**Task prompt:**
Your job with the data below is to output exactly the lines from the one holding "DyCl3(010) with a" down to the one holding "FeRh(110) with a", both included, and no others.

BEGIN

Estimated by a model fitted to DFT

{"formula": "Pm-3m PdCu3(110) on Fm-3m Ni(111)", "xc": "surrogate r2SCAN+rVV10", "work of separation W_sep [J m-2]": 3.3}
{"formula": "cubic MgAu(110) with a rhombohedral Ni3C(01-12) overlayer", "xc": "surrogate r2SCAN+rVV10", "work of separation W_sep [J m-2]": 3.1}
{"formula": "Fd-3m YNi2(110) on Fm-3m Al(110)", "xc": "surrogate r2SCAN+rVV10", "work of separation W_sep [J m-2]": 4}
{"formula": "PuBr3-type DyCl3(010) with a fcc Cu(111) overlayer", "xc": "surrogate r2SCAN+rVV10", "remark": "this method failed a lab check: work of separation", "work of separation W_sep [J m-2]": 0.6}
{"formula": "cubic FeRh(110) with a rhombohedral SrSn2As2(0001) overlayer", "xc": "surrogate r2SCAN+rVV10", "work of separation W_sep [J m-2]": 1.4}
{"formula": "tetragonal AgGaS2(101) with a tetragonal LaOBr(001) overlayer", "xc": "surrogate r2SCAN+rVV10", "work of separation W_sep [J m-2]": 0.2}
{"formula": "hexagonal Pm(0001) with a cubic TaIr3(111) overlayer", "xc": "surrogate r2SCAN+rVV10", "work of separation W_sep [J m-2]": 3.8}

END

**Exercise answer:**
{"formula": "PuBr3-type DyCl3(010) with a fcc Cu(111) overlayer", "xc": "surrogate r2SCAN+rVV10", "remark": "this method failed a lab check: work of separation", "work of separation W_sep [J m-2]": 0.6}
{"formula": "cubic FeRh(110) with a rhombohedral SrSn2As2(0001) overlayer", "xc": "surrogate r2SCAN+rVV10", "work of separation W_sep [J m-2]": 1.4}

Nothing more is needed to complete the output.